▶ _What is required_
Your answer should be a single number: how many lines in the data below hold the string "tetragonal".

### Extracted records ###

Computed values

Q: What does DFT-PBE give for tetragonal VLi5P2O9 (space group I4/mcm) (+1% equibiaxial strain in (100))?
A: The cell parameter along the c axis is 7.962 Å, the ρ is 2.801 g cm⁻³, the average nearest-neighbour interatomic distance is 1.724 Å, the shortest center-to-vertex distance in the P coordination polyhedron is 1.548 Å, the maximum first-shell P–neighbour separation r_max is 1.568 Å and the εzz (z normal to the (100) plane) is -0.608 %.

Q: What does DFT-PBEsol give for wurtzite gallium antimonide (space group P63mc) (-2% equibiaxial strain in (10-10))?
A: The cell parameter along the c axis is 6.955 Å, the ρ is 5.730 g cm⁻³, the average nearest-neighbour interatomic distance is 2.618 Å, the shortest center-to-vertex distance in the Sb coordination polyhedron is 2.618 Å, the maximum first-shell Sb–neighbour separation r_max is 2.635 Å and the εzz (z normal to the (10-10) plane) is 1.322 %.
Experimentally, unstrained GaSb (F-43m) has a density of 5.6137 g/cm³ (single crystal, 298 K).

Q: What does DFT-PBEsol give for Sn2GeSe3 (space group P-3m1) (-1.5% biaxial strain in the (10-10) plane)?
A: The cell parameter along the c axis is 9.960 Å, the ρ is 6.244 g cm⁻³, the average nearest-neighbour interatomic distance is 2.867 Å, the shortest center-to-vertex distance in the Ge coordination polyhedron is 2.799 Å, the maximum first-shell Ge–neighbour separation r_max is 2.822 Å and the εzz (z normal to the (10-10) plane) is 1.325 %.

Task: estimate the DFT-PBEsol result for GaVC2 (space group P3m1) (remark: doubtful).
Answer: cell parameter along the c axis 9.457 Å and shortest center-to-vertex distance in the Ga coordination polyhedron 1.994 Å

Q: What does DFT-r2SCAN give for Mg2Zn5O7 (space group R3m) (+1% biaxial strain in the (10-10) plane)?
A: The cell parameter along the c axis is 55.79 Å, the ρ is 4.834 g cm⁻³, the average nearest-neighbour interatomic distance is 1.978 Å, the shortest center-to-vertex distance in the Mg coordination polyhedron is 1.966 Å, the maximum first-shell Mg–neighbour separation r_max is 1.984 Å and the εzz (z normal to the (10-10) plane) is -1.072 %.

Task: estimate the DFT-PBEsol result for TiPdZn2 (space group P4/mmm) (+1.6% biaxial strain in the (100) plane).
Answer: cell parameter along the c axis 6.521 Å, ρ 8.171 g cm⁻³, average nearest-neighbour interatomic distance 2.633 Å, shortest center-to-vertex distance in the Pd coordination polyhedron 2.600 Å, maximum first-shell Pd–neighbour separation r_max 2.600 Å and εzz (z normal to the (100) plane) -2.520 %

Q: What does DFT-PBE give for tetragonal scandium oxychloride (space group P4/nmm) (remark: doubtful)?
A: The cell parameter along the c axis is 8.541 Å.

Q: What does DFT-PBEsol give for MgCdS2 (space group R3m) (-3% biaxial strain in the (10-10) plane)?
A: The cell parameter along the c axis is 19.23 Å, the ρ is 3.629 g cm⁻³, the average nearest-neighbour interatomic distance is 2.440 Å, the shortest center-to-vertex distance in the Cd coordination polyhedron is 2.496 Å, the maximum first-shell Cd–neighbour separation r_max is 2.503 Å and the εzz (z normal to the (10-10) plane) is 3.337 %.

WTaSe4 (P-6m2, No. 187), +0.75% strain applied along the [11-20] axis | rev-vdW-DF2 | density of states within about 0.2 eV of the Fermi level: 0.419 states/eV per atom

Simulation summary

PBE0@PBE predicts that ordered Sn0.75Ge0.25S0.5Se1.5 (P-3m1) (under biaxial strain of +0.8% in the (0001) plane) has a computed electronic band gap of 1.19 eV.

Computed values

When the reaction O-H* + Ru(EtCp)2 → O-Ru(EtCp)* + EtCpH (Ru(EtCp)2 = bis(ethylcyclopentadienyl)ruthenium) at a full inhibitor layer of pivalic acid (bound by tBuCOOH + OH* → C5H9O2* + H2O; 2.8 per nm²) on non-crystalline SiO2 with 4.1 surface OH groups per square nanometer (1.45 nm² cell, gas at 10 Pa) is calculated with transition-state theory on rev-vdW-DF2//r2SCAN+rVV10 (remark: not checked against measurements; one patch of a glass that a learned potential made; the slab has a lower form; with estimated vibrations), the Arrhenius activation energy of the surface reaction starting from the adsorbed state at 250 °C is 3.34 eV, the log10[k(250 °C)/s⁻¹] for the adsorbed precursor state reacting is -21.1, the log10 of the back-reaction rate constant in s⁻¹ at 250 °C is 6.3 and the lg of the reactive collision probability at the surface at 250 °C is -34.9.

Computed values

With RPBE at r²SCAN's lattice, we obtain for Hᵢ–Be_Ga in zincblende GaAs in F4̄3m (0 charge state, C_3v configuration) a bond length H-As (at the defect, 64-site cell, one k-point) of 1.560 Å and a bond length Be-H (at the defect, 64-site cell, one k-point) of 1.652 Å. With HSE06 at r²SCAN's lattice, we obtain for Hᵢ in cubic AlAs (q = +1, point group Cs, approximately C_3v) a bond length H-As (at the defect, 64-site cell, one k-point) of 1.543 Å.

Calculated properties

GaMo₂ [I4/mmm] was studied in r2SCAN, where its magnitude of the Ga quadrupole coupling constant equals 20.0 MHz and its highest-frequency Ga NQR line equals 9.98 MHz. Within r2SCAN+rVV10, Sn₂InMnSe₅ [Cmc2₁] (remark: metallic, and in good metals electrons carry most of the heat) is found to have a B/G ratio of 1.90, a longitudinal sound velocity of 2.69 km s⁻¹, a shear-wave speed cs of 1.50 km s⁻¹, an average elastic wave velocity vm of 1.67 km s⁻¹, a θD of 167 K and a glass limit of κ_lat of 0.36 W m⁻¹ K⁻¹. Within r2SCAN+rVV10, BaAg8Te6 [R-3] is found to have a ρλ figure of merit along the worst transport axis of 156 ×10⁻¹⁶ Ω m². Nb₃Ga₂S₆ [R32] was studied in r2SCAN+rVV10, where its volume equals 20.5 Å3/atom. Within r2SCAN, Pt₂IrB₂ [C2/m] is found to have an electronic density of states N(EF) with SO coupling of 0.29 per eV per atom and a cohesive energy with SOC of 5.98 eV per atom. VIn₂Br₆ [R3] was studied in r2SCAN+U+rVV10, where its effective hole mass parallel to the ab plane equals 7.1 m_e and its hole effective mass along [001] equals 16 m_e. Within r2SCAN+rVV10, Ca₅Te₄S [Immm] is found to have an average electron effective mass of 0.42 m_e. Bi₄ScYLa₂ [P2/m] was studied in r2SCAN+rVV10, where its optical reflectivity R at 450 nm equals 43 %, its optical reflectivity R at 550 nm equals 41 %, its optical reflectivity R at 633 nm equals 42 % and its optical reflectivity R at 650 nm equals 42 %. chromium tetrafluoride [I4₁md] was studied in r2SCAN+U shifted to the HSE06 gap, where its long-wavelength refractive index equals 1.70, its ε_inf equals 2.88, its refractive index at 589 nm equals 1.73, its double refraction at long wavelengths equals 0.018, its birefringence (λ = 589 nm) equals 0.025 and its Abbe's number equals 29. TiCsSbO₄ [P2₁/m] was studied in r2SCAN+rVV10, where its conduction-band density-of-states effective mass equals 6.1 m_e, its effective density of states at the conduction band edge at 300 K equals 3.7e+20 cm^-3, its energy separation between the two lowest conduction bands equals 0.23 eV, its effective mass (holes) equals 2.1 m_e, its density of states effective mass of holes equals 2.4 m_e and its NV (300 K) equals 9.6e+19 cm^-3. La6Mg23Ir [Fm-3m] was studied in r2SCAN, where its ħω_p (intraband, unscreened) equals 2.08 eV, its lowest plasmon energy equals 10.90 eV, its negative of the ratio of the real to the imaginary part of the permittivity at 633 nm equals 0.80, its solar absorptance at zero transmittance equals 30 %, its light transmittance τv of a 10 nm layer equals 26 % and its mean imaginary part of the interband dielectric function from 800 to 2500 nm equals 55. Within r2SCAN, BaAu2Ga [Pmmn] is found to have an absorptive part of the interband relative permittivity at 3 eV of 7.5 and an absorptive part of the interband relative permittivity at 5 eV of 5.6.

###

▶ _Response area_
2